YOUR GOAL –
Each entry in this listing needs to be written out again, word for word.

• • • • • • •

First-principles data

- orthorhombic MoW [Cmmm], (010) facet, 9.0 Å film: PET-OMat-S (machine-learned potential) E_surf 2.98 J/m²
- B27 titanium monosilicide, (001) facet, 5.0 Å film: PET-MAD-S 1.6 (machine-learned potential) E_surf 2.52 J/m²
- cubic nickel monoaluminide (NiAl) [P2₁3], (001) facet, 4.6 Å film: PW91 E_surf 1.71 J/m²
- monoclinic As₃GaIn₂ [Cc], (010) facet, 6.3 Å film: DFT-PBEsol E_surf 0.62 J/m²
- rhombohedral GeMg₄Si [R3̄m], (112̄0) facet, 6.8 Å film: DFT-PBE E_surf 0.83 J/m²
- rhombohedral sodium bismuth sulfide (NaBiS₂) [R3̄m], (112̄0) facet, 16.3 Å film: PET-OMAD-S (machine-learned potential) E_surf 0.51 J/m²
- monoclinic N₂ScY [C2/m], (010) facet, 8.3 Å film: SevenNet-0 (machine-learned potential) E_surf 2.10 J/m²
- corundum-type indium(III) sulfide, (0001) facet, 8.9 Å film: PBEsol+D3(BJ) (remark: doubtful: it includes the strain energy of another functional's geometry) E_surf 0.32 J/m²
- cubic gold (Au) [Fm3̄m], (001) facet, 4.1 Å film: EAM (force field) E_surf 1.47 J/m²; vs expt.: Au (fcc, Fm-3m): mean surface energy 1.4 J/m²
- vacancy-ordered double perovskite cesium hexachloroplumbate(IV) [Fm3̄m], (111) facet, 12.5 Å film: PET-OMAD-S+D3(BJ) (machine-learned potential) E_surf 0.20 J/m²
- hexagonal CoRh [P6̄m2], (112̄0) facet, 8.0 Å film: PET-OMat-S (machine-learned potential) E_surf 2.36 J/m²
- trigonal dititanium carbide [R3̄m], (112̄0) facet, 7.6 Å film: DFT (LDA) (remark: doubtful: it includes the strain energy of another functional's geometry) E_surf 3.30 J/m²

Calculated properties

With RPA@r2SCAN, we obtain for NbMoAl2 (space group P4mm, #99) an E_mix (ref. MoAl and NbAl, both P4/nmm) of 3.527 meV atom⁻¹.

Simulation summary

Crystal & Space group & Case & Method & Remark & Result \\
\hline
Ca2BiNbO6 & C2/m & - & r2SCAN & - & reciprocal of the direction-averaged inverse hole effective mass 0.535 mₑ; VRH shear modulus G 55.06 GPa; VRH Young's modulus 146.3 GPa; ν (Hill average) 0.329; longitudinal acoustic velocity (polycrystalline average) 6.162 km s⁻¹ \\
silicon diselenide & Ibam & uniaxial [100] strain of -0.75% & rev-vdW-DF2 & doubtful: it relaxed to a cell whose proportions differ from the given one's by over 8% & reciprocal of the direction-averaged inverse hole effective mass 1.210 mₑ; strain energy E$_s$ 0.053 meV/atom; σ$_{uniaxial}$ (tensile > 0) -0.053 GPa \\
LiYbO2 & R-3m & - & BEEF-vdW & 4f levels left out & reciprocal of the direction-averaged inverse hole effective mass 1.769 mₑ; VRH shear modulus G 41.31 GPa; VRH Young's modulus 107.8 GPa; elastic modulus C$_{11}$ 254.0 GPa; elastic modulus C$_{12}$ 71.58 GPa \\
ZnCdMgSe$_3$ & P6$_3$mc & at 6 GPa & PBEsol & - & reciprocal of the direction-averaged inverse hole effective mass 0.348 mₑ; VRH shear modulus G 12.12 GPa; VRH Young's modulus 34.59 GPa; elastic modulus C$_{11}$ 94.84 GPa; elastic modulus C$_{12}$ 72.91 GPa \\
beta-oxygen (O) & - & under biaxial strain of -1% in the (0001) plane & rVV10 & doubtful & reciprocal of the direction-averaged inverse hole effective mass 3.983 mₑ \\
tetragonal strontium titanate & I4/mcm & at 3 GPa & PBEsol & doubtful & reciprocal of the direction-averaged inverse hole effective mass 1.501 mₑ \\
FrTlMnF5 & Pmmm & - & HSE06 & - & reciprocal of the direction-averaged inverse hole effective mass 2.541 mₑ; VRH shear modulus G 9.53 GPa; VRH Young's modulus 24.92 GPa; largest local magnetic moment (spin contribution) 3.464 Bohr magnetons; ν (Hill average) 0.308; longitudinal acoustic velocity (polycrystalline average) 2.492 km s⁻¹ \\
MoWS$_3$Se & - & sheet & WC & doubtful & reciprocal of the direction-averaged inverse hole effective mass 0.483 mₑ \\
CAtN & R3m & - & TASK & - & reciprocal of the direction-averaged inverse hole effective mass 1.387 mₑ \\
orthorhombic-I zirconia & Pbca & +3% shear, axes [010] and [001] & PBEsol & - & reciprocal of the direction-averaged inverse hole effective mass 1.985 mₑ; strain energy E$_s$ 3.925 meV/atom; shear stress σ$_s$ 3.737 GPa \\
BaBiNaO$_{6}$Ti & #216 & biaxial ε$_{∥}$ = -1%, (001) plane & SCAN+rVV10 & doubtful & reciprocal of the direction-averaged inverse hole effective mass 1.305 mₑ \\
SnPbS$_2$ & Amm2 & under biaxial strain of -1% in the (001) plane & TASK & - & reciprocal of the direction-averaged inverse hole effective mass 0.230 mₑ \\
monoclinic La$_{2}$BC (C2/m, no. 12) / r2SCAN meta-GGA (remark: the magnetic order is undecided) / net spin moment 0.04 μ_B/atom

• • • • • • •

ANSWER SECTION –
First-principles data

- orthorhombic MoW [Cmmm], (010) facet, 9.0 Å film: PET-OMat-S (machine-learned potential) E_surf 2.98 J/m²
- B27 titanium monosilicide, (001) facet, 5.0 Å film: PET-MAD-S 1.6 (machine-learned potential) E_surf 2.52 J/m²
- cubic nickel monoaluminide (NiAl) [P2₁3], (001) facet, 4.6 Å film: PW91 E_surf 1.71 J/m²
- monoclinic As₃GaIn₂ [Cc], (010) facet, 6.3 Å film: DFT-PBEsol E_surf 0.62 J/m²
- rhombohedral GeMg₄Si [R3̄m], (112̄0) facet, 6.8 Å film: DFT-PBE E_surf 0.83 J/m²
- rhombohedral sodium bismuth sulfide (NaBiS₂) [R3̄m], (112̄0) facet, 16.3 Å film: PET-OMAD-S (machine-learned potential) E_surf 0.51 J/m²
- monoclinic N₂ScY [C2/m], (010) facet, 8.3 Å film: SevenNet-0 (machine-learned potential) E_surf 2.10 J/m²
- corundum-type indium(III) sulfide, (0001) facet, 8.9 Å film: PBEsol+D3(BJ) (remark: doubtful: it includes the strain energy of another functional's geometry) E_surf 0.32 J/m²
- cubic gold (Au) [Fm3̄m], (001) facet, 4.1 Å film: EAM (force field) E_surf 1.47 J/m²; vs expt.: Au (fcc, Fm-3m): mean surface energy 1.4 J/m²
- vacancy-ordered double perovskite cesium hexachloroplumbate(IV) [Fm3̄m], (111) facet, 12.5 Å film: PET-OMAD-S+D3(BJ) (machine-learned potential) E_surf 0.20 J/m²
- hexagonal CoRh [P6̄m2], (112̄0) facet, 8.0 Å film: PET-OMat-S (machine-learned potential) E_surf 2.36 J/m²
- trigonal dititanium carbide [R3̄m], (112̄0) facet, 7.6 Å film: DFT (LDA) (remark: doubtful: it includes the strain energy of another functional's geometry) E_surf 3.30 J/m²

Calculated properties

With RPA@r2SCAN, we obtain for NbMoAl2 (space group P4mm, #99) an E_mix (ref. MoAl and NbAl, both P4/nmm) of 3.527 meV atom⁻¹.

Simulation summary

Crystal & Space group & Case & Method & Remark & Result \\
\hline
Ca2BiNbO6 & C2/m & - & r2SCAN & - & reciprocal of the direction-averaged inverse hole effective mass 0.535 mₑ; VRH shear modulus G 55.06 GPa; VRH Young's modulus 146.3 GPa; ν (Hill average) 0.329; longitudinal acoustic velocity (polycrystalline average) 6.162 km s⁻¹ \\
silicon diselenide & Ibam & uniaxial [100] strain of -0.75% & rev-vdW-DF2 & doubtful: it relaxed to a cell whose proportions differ from the given one's by over 8% & reciprocal of the direction-averaged inverse hole effective mass 1.210 mₑ; strain energy E$_s$ 0.053 meV/atom; σ$_{uniaxial}$ (tensile > 0) -0.053 GPa \\
LiYbO2 & R-3m & - & BEEF-vdW & 4f levels left out & reciprocal of the direction-averaged inverse hole effective mass 1.769 mₑ; VRH shear modulus G 41.31 GPa; VRH Young's modulus 107.8 GPa; elastic modulus C$_{11}$ 254.0 GPa; elastic modulus C$_{12}$ 71.58 GPa \\
ZnCdMgSe$_3$ & P6$_3$mc & at 6 GPa & PBEsol & - & reciprocal of the direction-averaged inverse hole effective mass 0.348 mₑ; VRH shear modulus G 12.12 GPa; VRH Young's modulus 34.59 GPa; elastic modulus C$_{11}$ 94.84 GPa; elastic modulus C$_{12}$ 72.91 GPa \\
beta-oxygen (O) & - & under biaxial strain of -1% in the (0001) plane & rVV10 & doubtful & reciprocal of the direction-averaged inverse hole effective mass 3.983 mₑ \\
tetragonal strontium titanate & I4/mcm & at 3 GPa & PBEsol & doubtful & reciprocal of the direction-averaged inverse hole effective mass 1.501 mₑ \\
FrTlMnF5 & Pmmm & - & HSE06 & - & reciprocal of the direction-averaged inverse hole effective mass 2.541 mₑ; VRH shear modulus G 9.53 GPa; VRH Young's modulus 24.92 GPa; largest local magnetic moment (spin contribution) 3.464 Bohr magnetons; ν (Hill average) 0.308; longitudinal acoustic velocity (polycrystalline average) 2.492 km s⁻¹ \\
MoWS$_3$Se & - & sheet & WC & doubtful & reciprocal of the direction-averaged inverse hole effective mass 0.483 mₑ \\
CAtN & R3m & - & TASK & - & reciprocal of the direction-averaged inverse hole effective mass 1.387 mₑ \\
orthorhombic-I zirconia & Pbca & +3% shear, axes [010] and [001] & PBEsol & - & reciprocal of the direction-averaged inverse hole effective mass 1.985 mₑ; strain energy E$_s$ 3.925 meV/atom; shear stress σ$_s$ 3.737 GPa \\
BaBiNaO$_{6}$Ti & #216 & biaxial ε$_{∥}$ = -1%, (001) plane & SCAN+rVV10 & doubtful & reciprocal of the direction-averaged inverse hole effective mass 1.305 mₑ \\
SnPbS$_2$ & Amm2 & under biaxial strain of -1% in the (001) plane & TASK & - & reciprocal of the direction-averaged inverse hole effective mass 0.230 mₑ \\
monoclinic La$_{2}$BC (C2/m, no. 12) / r2SCAN meta-GGA (remark: the magnetic order is undecided) / net spin moment 0.04 μ_B/atom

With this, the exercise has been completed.